In the listing below, find the line containing "Ir) 0.67 eV |" and the line containing "atom -0.19 e |". Repeat exactly those two lines and every line between them.
─── Available data ───
DFT results

| compound | space group | system | method | remark | result |
|---|---|---|---|---|---|
| OH-covered Cu₂O(100) (5.6 bridging OH per nm²), a model for native Cu oxide | - | reaction Ru(tmm)(CO)3 → Ru(tmm)(CO)2* + CO (Ru(tmm)(CO)3 = tricarbonyl(trimethylenemethane)ruthenium) at a full inhibitor layer of 3-hexyne (bound by hexyne + H* → C6H11*; 2.8 per nm²), less one molecule per cell,, A = 1.43 nm² per cell | r2SCAN+rVV10 | - | Bader charge of the reacting O atom at the transition state -1.18 e; Bader charge of the reacting Ru atom at the transition state 0.78 e; Bader charge of the reacting C atom at the transition state 1.04 e |
| Me-amd* + NH₃* → HMe-amd* + NH₂* on the Cu(111) surface | - | HMe-amd: N,N'-dimethylacetamidine, Me-amd: N,N'-dimethylacetamidinate | harmonic transition-state theory on RPBE//rev-vdW-DF2 | - | log10 of the forward rate constant in s⁻¹ (200 °C, per site at unit coverages) 1.8; log10 of the forward rate constant in s⁻¹ (300 °C, per site at unit coverages) 3.4; log10 of the forward rate constant in s⁻¹ (400 °C, per site at unit coverages) 4.5; log10 of the backward rate constant in s⁻¹ (300 °C, per site at unit coverages) 8.1 |
| hydroxylated wurtzite ZnO(0001), with 5.6 bridging OH per nm² | - | O atom (in CH4InO; bonded to H and In, and to Zn of the surface) of the adsorbed product of the step O-InMe2* + H2O → O-InMe(OH)* + CH4 (earlier: InMe3 binds at O-H and loses Me as CH4), coverage 0.92 per nm² | r2SCAN+rVV10 | the slab has an unscreened polarization field; the product may have lower forms | bond length O-H 0.96 Å; bond length O-In 2.13 Å; bond length O-Zn (to the surface) 2.01 Å; height above the adsorbate-free surface's top heavy atom 0.6 Å |
| reaction Pt(CH3)2(cod)(g) + SiH3N(CH3)2(g) → PtSi(s) + CH3NCH2(g) + 5 C2H2(g) + 6 H2(g) | - | cod: 1,5-cyclooctadiene | RPBE//rev-vdW-DF2 | this method missed its lab check, putting depositions too far uphill | electronic reaction energy 11.33 eV; reaction free energy with each gas at 1 bar (200 °C) 2.93 eV; reaction free energy with each gas at 1 bar (300 °C) 1.49 eV; reaction free energy with each gas at 1 bar (400 °C) 0.03 eV |
| cassiterite (SnO₂) | - | Sr-for-Sn substitution (Sr_Sn), dopant-favourable growth limit, (Δμ_Sr, Δμ_Sn) = (-5.67, -3.41) eV with respect to the elements | r2SCAN with HSE06 band edges + a polaron self-interaction correction | not checked against measurements | formation energy with Fermi level at valence band top (charge -1) 6.95 eV; formation energy with Fermi level in mid gap 5.52 eV |
| H-terminated Si(110) except at the reaction site | - | reaction SiH4(g) → SiH3* + H* (dissociative adsorption) at two bonded surface atoms (bare Si and bare Si), A = 1.25 nm² per surface cell | rev-vdW-DF2//r2SCAN+rVV10 | r2SCAN+rVV10 missed its lab check on barriers | activation barrier (from the adsorbed state) 0.42 eV; transition-state energy (relative to the separated reactants) 0.09 eV; reverse barrier 2.21 eV; overall barrier (largest rise from any state to a later one) 0.42 eV |
| the gas-phase dissociative ionization e⁻ + InF3(NCMe) → InF2(NCMe)⁺ + F + 2 e⁻ | - | NCMe: acetonitrile | B2GP-PLYP-D3(BJ)//ωB97X-D3(BJ) | not checked against measurements | thermochemical threshold energy at 0 K 11.91 eV |
| wurtzite GaN | P63mc | As on Ga's site, net spin 0 μB at charge +2 and 1 μB at charge +1 | DD-r2SCAN + one-dimensional multiphonon theory with HSE06 coupling | one charge is never the lowest (negative U); other routes probably dominate; such values missed their lab check badly, and real capture can be far faster | direct multiphonon capture cross-section at 300 K (hole capture at charge +1) 1.3e-24 cm² |
| cluster of 5 Cu atoms on the 2×1-reconstructed Ge(100) surface with one H adsorbed on each dimer atom | - | - | r2SCAN+rVV10 | this method missed its lab check; reactions weren't searched for, so a lower one may exist | energy of a form that breaks surface bonds, relative to the lowest intact form -1.57 eV |
| T-phase (P42/nmc) ZrO₂ (112) film with 8 layers of metal ions and vacuum on both sides | - | planes indexed in a 3.6 × 3.6 × 5.2 Å lattice, strained by -3% along both in-plane axes, bare surfaces | r2SCAN+rVV10 | not checked against measurements; it may have no barrier to the lower form; only metastable | effective coordination number in cation layer 1 (counted from the surface, mean of both faces) 5.6; effective coordination number in cation layer 2 (counted from the surface, mean of both faces) 6.4; effective coordination number in cation layer 3 (counted from the surface, mean of both faces) 7.1; effective coordination number in cation layer 4 (counted from the surface, mean of both faces) 6.5 |
| AlN(0001) with 75% NH₂ and 25% NH₃ on the top-layer Al sites | - | Cl atom (bonded to Al; accepting an H bond from N; one of 3 alike) of intact adsorbed AlCl3, θ = 1.00 nm⁻² | r2SCAN on r2SCAN+rVV10 geometries | the slab has an unscreened polarization field | Bader charge of Cl (ground state) -0.80 e; Bader charge of Cl (with the core hole, counting its charge) 0.00 e; adsorbate's gain of Bader electrons with the core hole (which overstates the charge transfer) 0.16 |
| SiH₂F₂ on the (110) surface of tungsten | - | - | detailed balance with unit sticking on r2SCAN+rVV10//rev-vdW-DF2 | the same calculation in rev-vdW-DF2 missed its lab check on binding energies | log10 of the desorption rate constant in s⁻¹ (200 °C) -11.9; log10 of the desorption rate constant in s⁻¹ (300 °C) -6.9; log10 of the desorption rate constant in s⁻¹ (400 °C) -3.4 |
Calculated properties

| Crystal | Symmetry | System | Method | Remark | Result |
|---|---|---|---|---|---|
| polar orthorhombic hafnia | Pca2<sub>1</sub> | F<sub>O</sub> defect, most favourable atomic arrangement for each defect charge | r2SCAN | not checked against measurements | ΔV<sub>rel</sub> (q = -1, E<sub>F</sub> = E<sub>V</sub>) 4.5 Å3; defect relaxation volume in charge state -1 at E<sub>F</sub> = E<sub>CBM</sub> 2.7 Å3; rate of change of the formation energy with equibiaxial tensile strain in (001), charge -1, Fermi level at the top of the valence band 11 meV/%; linear coefficient of E<sub>f</sub>(ε) for uniaxial stress in the [100] direction, ε > 0 in tension, charge state -1, ε<sub>F</sub> at the VBM 23 meV/% |
| Al<sub>3</sub>N<sub>4</sub>Y | Cm | Si<sub>i</sub> defect, ordered phase of the alloy | DD-RSH-CAM | the guest may have taken a host atom's site; this charge state isn't settled | shortest Si–N separation, defect charge +4 1.70 Å; shortest Si–N separation, defect charge +3 1.70 Å |
| one phosphorus atom incorporated on the iridium sublattice of IrSi at 0.8 Å below the silicon-terminated (011) face | - | phosphorus atom shifts off its nominal site on relaxing, crystal axes b < a < c | rev-vdW-DF2 | this method missed its lab check on pure metals; metastable, as the impurity lies lower away from the site | substitutional impurity formation energy (μ_P set by gaseous PH<sub>3</sub> minus 3/2 H<sub>2</sub>, μ_Ir by bulk solid Ir) 0.67 eV |
| GaN:Be (rock salt, 12.5 cation% Be, 4.17% of N sites vacant for charge compensation) | - | stress-free, Ga<sub>42</sub>Be<sub>6</sub>N<sub>46</sub> SQS supercell, one configuration | HSE06 on r2SCAN+rVV10 geometries | not checked against measurements | valence band edge relative to the wurtzite VBM, with levels aligned at the anions 0.15 eV; conduction-band offset relative to the wurtzite phase, aligned at the anions 0.32 eV |
| gaseous OsOF4 | - | name: tetrafluorooxoosmium | ωB97X-D3(BJ) | - | stockholder (Hirshfeld) charge on Os 0.86 e; stockholder (Hirshfeld) charge on O -0.11 e; q<sub>Hirshfeld</sub> per F atom -0.19 e |
| MoO2I adsorbed on Si-terminated tetragonal MoSi2(112) | - | - | r2SCAN+rVV10//rev-vdW-DF2 | the same calculation in rev-vdW-DF2 missed its lab check on binding energies; the surface itself rearranges | Gibbs free energy change on adsorption (harmonic) at 200 °C and 10 Pa -3.91 eV; Gibbs free energy change on adsorption (harmonic) at 300 °C and 10 Pa -3.60 eV; Gibbs free energy change on adsorption (harmonic) at 400 °C and 10 Pa -3.30 eV |
| H:Si(001)-2×1 | - | neutral Bi atom on Si's site, 2.36 nm² surface cell | rev-vdW-DF2//r2SCAN+rVV10 | r2SCAN+rVV10 missed its lab check | segregation energy from the ninth atomic layer to the top atomic layer, with that site's H gone to the gas as ½ H2 (negative if favourable) -1.77 eV |
| ZnTe (zinc telluride) | F-43m | Li on Zn's site at the coherent twin boundary on (111), rotation twin, q = -1 | r2SCAN | not checked against measurements | dopant segregation energy at the site closest to the fault plane, taken from the side of the polar fault with the lower dopant energy, negative values meaning segregation is favored -0.001 eV |
| amorphous In-Ga-Zn-O (In:Ga:Zn = 1:3:6) | - | O atom (bonded to 1 In and 3 Zn at 1.94 to 2.08 Å), defect-free, melt-quenched sample 2 | r2SCAN | such values missed their lab check; a learned potential made the glass | ¹⁷O quadrupolar coupling constant C_Q 1.37 MHz; η<sub>Q</sub> 0.77 |
| CdSe (cadmium selenide) | P6<sub>3</sub>mc | slip by 1/3[2-1-10] on (0001), shuffle set | HSE06 on r2SCAN geometries | not checked against measurements | unstable stacking fault energy γ<sub>usf</sub> with in-plane relaxation also allowed 479 mJ/m² |
| gaseous La(OH)2⁺ | - | singlet, cation of: dihydroxolanthanum | ωB97X-D3(BJ) | - | stockholder (Hirshfeld) charge on La 1.48 e; partial charge per OH ligand by Hirshfeld partitioning -0.24 e |
| the reaction Rh(CH2CHCHCH2)(Cp)* + O* → Rh(CH2CHCHCH2)* + cyclo[CH(O)CHCHCHCH]* on Rh(111) | - | - | harmonic transition-state theory on optB88-vdW//rev-vdW-DF2 | the same calculation in rev-vdW-DF2 missed its lab check on barriers; a lower path, on which other bonds change too, may exist; only an estimate, as no saddle converged | lg(k<sub>f</sub>/s⁻¹) at 200 °C, site-normalised, unit coverages -3.4; lg(k<sub>f</sub>/s⁻¹) at 300 °C, site-normalised, unit coverages -0.6; lg(k<sub>f</sub>/s⁻¹) at 400 °C, site-normalised, unit coverages 1.3; log10(k<sub>rev</sub>/s⁻¹) at 300 °C, per site at unit coverages 3.4 |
───
#### Response to this exercise:
| one phosphorus atom incorporated on the iridium sublattice of IrSi at 0.8 Å below the silicon-terminated (011) face | - | phosphorus atom shifts off its nominal site on relaxing, crystal axes b < a < c | rev-vdW-DF2 | this method missed its lab check on pure metals; metastable, as the impurity lies lower away from the site | substitutional impurity formation energy (μ_P set by gaseous PH<sub>3</sub> minus 3/2 H<sub>2</sub>, μ_Ir by bulk solid Ir) 0.67 eV |
| GaN:Be (rock salt, 12.5 cation% Be, 4.17% of N sites vacant for charge compensation) | - | stress-free, Ga<sub>42</sub>Be<sub>6</sub>N<sub>46</sub> SQS supercell, one configuration | HSE06 on r2SCAN+rVV10 geometries | not checked against measurements | valence band edge relative to the wurtzite VBM, with levels aligned at the anions 0.15 eV; conduction-band offset relative to the wurtzite phase, aligned at the anions 0.32 eV |
| gaseous OsOF4 | - | name: tetrafluorooxoosmium | ωB97X-D3(BJ) | - | stockholder (Hirshfeld) charge on Os 0.86 e; stockholder (Hirshfeld) charge on O -0.11 e; q<sub>Hirshfeld</sub> per F atom -0.19 e |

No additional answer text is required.